PROBLEM: Return exactly the lines below, starting with the one that has "the reaction CH3CH(CH3)CHC(CH3)CH3*" and going on through the one that has "the gas-phase ion-pair".
---------- GIVEN ENTRIES
Simulation summary

body-centered tetragonal In, structure optimized with r2SCAN by LAK => product ρλ of resistivity and mean free path (constant mean free path, along a) 7.53 ×10⁻¹⁶ Ω m², product ρλ of resistivity and mean free path (constant mean free path, along c) 6.87 ×10⁻¹⁶ Ω m², product ρλ of resistivity and mean free path (constant mean free path, from the conductivity's mean over directions) 7.29 ×10⁻¹⁶ Ω m²
single gas-phase pair of neutral Ni and Ge atoms, best candidate found for the electronic ground state by scalar-relativistic r2SCAN => energy of the next electron configuration found above the lowest (0.7 Å apart) 0.78 eV, energy of the next electron configuration found above the lowest (0.8 Å apart) 0.16 eV, energy of the next electron configuration found above the lowest (0.9 Å apart) 0.20 eV, energy of the next electron configuration found above the lowest (1 Å apart) 0.80 eV, energy of the next electron configuration found above the lowest (1.1 Å apart) 0.01 eV, energy of the next electron configuration found above the lowest (1.2 Å apart) 0.50 eV
amorphous mixed oxide of indium, gallium and zinc in the atomic proportions 3:1:2, In atom (neighbours O at 2.09, 2.10, 2.13, 2.14 and 2.15 Å; nearest metal Ga at 3.30 Å; 5.22 Å from the defect) at an O vacancy (charge +1; the missing O was bonded to 1 In, 1 Ga and 2 Zn; nearest metals Zn at 2.1 Å, Zn at 2.1 Å, In at 2.5 Å, Ga at 2.9 Å and Ga at 3.2 Å) by HSE06 on r2SCAN geometries (remark: not checked against measurements; a learned potential made the glass; it may ionize in a larger cell; this method's Ga and In couplings were 30 to 70% too small in two measured radicals; the isotropic part lacks core polarization; this form is never the stable one in HSE06) => isotropic ¹¹⁵In hyperfine coupling 175 MHz, principal ¹¹⁵In hyperfine value (smallest in size) 173 MHz, principal ¹¹⁵In hyperfine value (middle in size) 174 MHz, principal ¹¹⁵In hyperfine value (largest in size) 179 MHz
WSi₂ in I4/mmm, self-supporting film (orientation (110), thickness 0.68 nm), slab of 3 atomic layers, ordered O adlayer (5.6 atoms/nm²) on the top surface, 300 K, transport along [11̄1̄] by r2SCAN (remark: not checked against measurements) => ballistic conductance per width 5.85 G₀/nm, ballistic conductance per cross-sectional area 0.665 ×10¹⁵ S/m², ratio to the bulk's ballistic conductance per area 4.36, ratio to the bulk's conductivity (at the same constant relaxation time) 2.08, ratio to the clean film's ballistic conductance (along the same crystal direction) 0.825
gas-phase reaction PCl2 → PCl + Cl by PBE0-D3(BJ) => bond dissociation enthalpy at 298 K 329.2 kJ/mol, reaction entropy at 298 K and 1 bar 115 J/(mol K)
N(CH₃)₃ transfer from adsorbed AlH₂(N(CH₃)₃) to the Rh(111) surface (leaving adsorbed AlH₂) by harmonic transition-state theory on rev-vdW-DF2 (remark: this method missed its lab check on barriers) => log10 of the forward rate constant in s⁻¹ (200 °C) 1.5, log10 of the forward rate constant in s⁻¹ (300 °C) 3.6, log10 of the forward rate constant in s⁻¹ (400 °C) 5.1
gaseous NiCp⁻, triplet, anion of: (cyclopentadienyl)nickel by B2GP-PLYP-D3(BJ)//ωB97X-D3(BJ) (remark: the singlet is spin-contaminated, so the true gap is probably about twice this; a ground state's spin is unsure) => electronic energy of the singlet relative to the triplet 0.12 eV
second intermediate in the aqueous cleavage of the Si-Si bond of SiHF-Si on an edge of a ten-atom cage cut from silicon and capped with H, as on a (100) face (a cluster model of silicon) by HF, 3 further explicit waters, etchant at 1 mol/L, associative path; at this point: with the bond broken and a new group on the center by ωB97M-V/SMD//B3LYP-D4 => Si-Si Wiberg bond order (bond to the leaving group) 0.04, intrinsic atomic orbital charge on the central Si 1.32 e, intrinsic atomic orbital charge on the leaving Si -0.30 e
diffusion of the Co vacancy along the Σ3 (112)[1-10] symmetric tilt grain boundary in fluorite CoSi2 by PBEsol (remark: not checked against measurements) => segregation energy from the same defect in bulk CoSi2 (negative if bound) -0.77 eV
Si₂ON₂ in Cmc2₁, Ge_{Si} by r2SCAN => Bader charge of the Ge atom (defect charge 0) 2.31 e, Bader charge of the Ge atom (defect charge -2) 1.30 e
the reaction CH3CH(CH3)CHC(CH3)CH3* → CH3C(CH3)CHC(CH3)CH3* + H* on Ru(0001) by RPBE//rev-vdW-DF2 (remark: the reactant is unbound in this method, so this means little) => activation barrier from the adsorbed reactant 0.34 eV
the gas-phase ion-pair formation e⁻ + Mo(CO)3(PH3) → Mo(CO)2(PH3)⁻ + CO⁺ + e⁻ by ωB97M-V//ωB97X-D3(BJ) (remark: not checked against measurements) => thermochemical threshold energy at 0 K 15.22 eV
clean Co(0001) surface, reaction HfCl4 → HfCl3* + Cl* at a full inhibitor layer of ethanol (bound by EtOH → C2H5O* + ½ H2; 5.4 per nm²), less one molecule per cell,, 1.47 nm² supercell by r2SCAN+rVV10 (remark: not checked against measurements; the inhibitors move aside, over an unknown barrier; the reference layer relaxed to a lower form) => reaction energy (from the separated reactants to the adsorbed products) -1.54 eV
short-circuited Pt/PbTiO₃/Pt heterostructure (tetragonal P4mm film, all layers (001)-oriented), 25 cation planes thick, ending in PbO, fcc Pt strained to fit the film, abrupt single-domain model, planes counted from the interface that the polarization points away from by r2SCAN+rVV10 (remark: not checked against measurements) => density of states at the Fermi level in cation plane 1 0.13 per eV per cation, density of states at the Fermi level in cation plane 2 0.033 per eV per cation, density of states at the Fermi level in cation plane 3 0.0047 per eV per cation, density of states at the Fermi level in cation plane 4 0.0012 per eV per cation, density of states at the Fermi level in cation plane 5 0.00014 per eV per cation, density of states at the Fermi level in cation plane 6 4.3e-05 per eV per cation
a regular O atom near the interface of amorphous HfO2 on amorphous In2O3, 4.2 Å into the amorphous In2O3 from interface 2, total charge +1, reaction: O-H → H on another O, sought towards the channel's middle by r2SCAN (remark: one path at one site in one model; an end point may not be fully relaxed; may include a change elsewhere in the stack; the reactants have a lower arrangement; not checked against measurements) => forward barrier 0.50 eV
a-InGaZnO₄ at a low density of 5.24 g/cm³, Ga atom (bonded to 4 O at 1.85 to 1.88 Å), pristine structure from quench run 8 by LAK on r2SCAN geometries (remark: such values missed their lab check; a learned potential made the glass) => quadrupole coupling C_Q of ⁷¹Ga -7.1 MHz
the reaction TiCpNCl2* → TiCpCl2* + N* on N/Ti-terminated TiN(100) by harmonic transition-state theory on r2SCAN+rVV10//rev-vdW-DF2 (remark: the same calculation in rev-vdW-DF2 missed its lab check on barriers; DFT didn't follow the whole path) => log10 of the forward rate constant in s⁻¹ (200 °C) -11.8, log10 of the forward rate constant in s⁻¹ (300 °C) -7.8, log10 of the forward rate constant in s⁻¹ (400 °C) -4.9, log10 of the backward rate constant in s⁻¹ (300 °C, per site at unit coverages) 8.0
Ge-doped, O-deficient polar orthorhombic Pca2_1 Hf₀.₅Zr₀.₅O₂ with Ge on 3.12% of cation sites and uncompensated vacancies on 1.56% of O sites, zero stress, single Zr₁₆Hf₁₅GeO₆₃ SQS, homogeneous polarization switching via the tetragonal phase by PBEsol (remark: not checked against measurements) => switching barrier 46.8 meV per formula unit, energy of the reversed state relative to the start, with the dopants left in place 27.0 meV per formula unit, spontaneous polarization (half the charge switched along c) 49.1 μC/cm²
clean amorphous Al₂O₃, reaction Ru(EtCp)2 → Ru(EtCp)* + EtCp* (Ru(EtCp)2 = bis(ethylcyclopentadienyl)ruthenium), lateral cell area 1.11 nm², under 10 Pa of gas by transition-state theory on optB88-vdW//r2SCAN+rVV10 (remark: r2SCAN+rVV10 missed its lab check on sticking probabilities; includes a rearrangement of the surface; one patch of a glass that a learned potential made; the saddle covers only part of the step) => Arrhenius activation energy of the reaction from the adsorbed state (250 °C) 2.17 eV, log10 of the rate constant of the reaction from the adsorbed state in s⁻¹ (250 °C) -7.0, log10 of the forward rate per site in s⁻¹, ignoring the reverse reaction (250 °C) -7.0
interstitial Ti inside the layer in free-standing monolayer 2H-MoS2 by dielectric-dependent range-separated hybrid r2SCAN => most stable charge with Fermi level in mid gap 0.00 e, highest stable charge 1 e, lowest stable charge -1 e
removal of one iodine atom from an isolated GaF₂I molecule to leave GaF₂ by PBE0-D3(BJ)//ωB97X-D3(BJ) (remark: not checked against measurements) => bond dissociation energy at 0 K 2.92 eV
the reaction Al(Me-amd)(C2H5)2* → Al(Me-amd)(C2H5)* + C2H5* on Al/Co-terminated CoAl(110), Me-amd: N,N'-dimethylacetamidinate by harmonic transition-state theory on RPBE//rev-vdW-DF2 (remark: the reactant is unbound in this method, so this means little) => log10 of the forward rate constant in s⁻¹ (200 °C) 6.0, log10 of the forward rate constant in s⁻¹ (300 °C) 7.0, log10 of the forward rate constant in s⁻¹ (400 °C) 7.7
Si(100)-(2×1), with one Cl on each dimer atom, reaction GeCl4 → GeCl3* + Cl* (opening one of the surface's Si-Si bonds), 1.18 nm² cell, gas at 10 Pa by transition-state theory on optB88-vdW//r2SCAN+rVV10 (remark: r2SCAN+rVV10 missed its lab check on sticking probabilities; a higher saddle may lie on the way; its electronic state is in doubt; the saddle covers only part of the step) => Arrhenius activation energy of the reaction from the adsorbed state (250 °C) 1.84 eV, log10 of the rate constant of the reaction from the adsorbed state in s⁻¹ (250 °C) -5.5, log10 of the reverse rate constant in s⁻¹ (250 °C) 8.6, log10 of the forward rate per site in s⁻¹, ignoring the reverse reaction (250 °C) -14.3
R3m phase of InGaZnO₄ with tantalum impurities occupying 6.25% of the gallium lattice sites (7.7×10²⁰ per cm³), periodically doped crystal, Ga and Zn segregated by layer, neutral dopants, cell held at the pristine r2SCAN size and shape, no spin-orbit interaction by TASK on r2SCAN geometries (remark: not checked against measurements) => Fermi level above the conduction band edge (undoped host with as many electrons in jellium) 1.341 eV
--------------------
RESPONSE TO THIS TASK:
the reaction CH3CH(CH3)CHC(CH3)CH3* → CH3C(CH3)CHC(CH3)CH3* + H* on Ru(0001) by RPBE//rev-vdW-DF2 (remark: the reactant is unbound in this method, so this means little) => activation barrier from the adsorbed reactant 0.34 eV
the gas-phase ion-pair formation e⁻ + Mo(CO)3(PH3) → Mo(CO)2(PH3)⁻ + CO⁺ + e⁻ by ωB97M-V//ωB97X-D3(BJ) (remark: not checked against measurements) => thermochemical threshold energy at 0 K 15.22 eV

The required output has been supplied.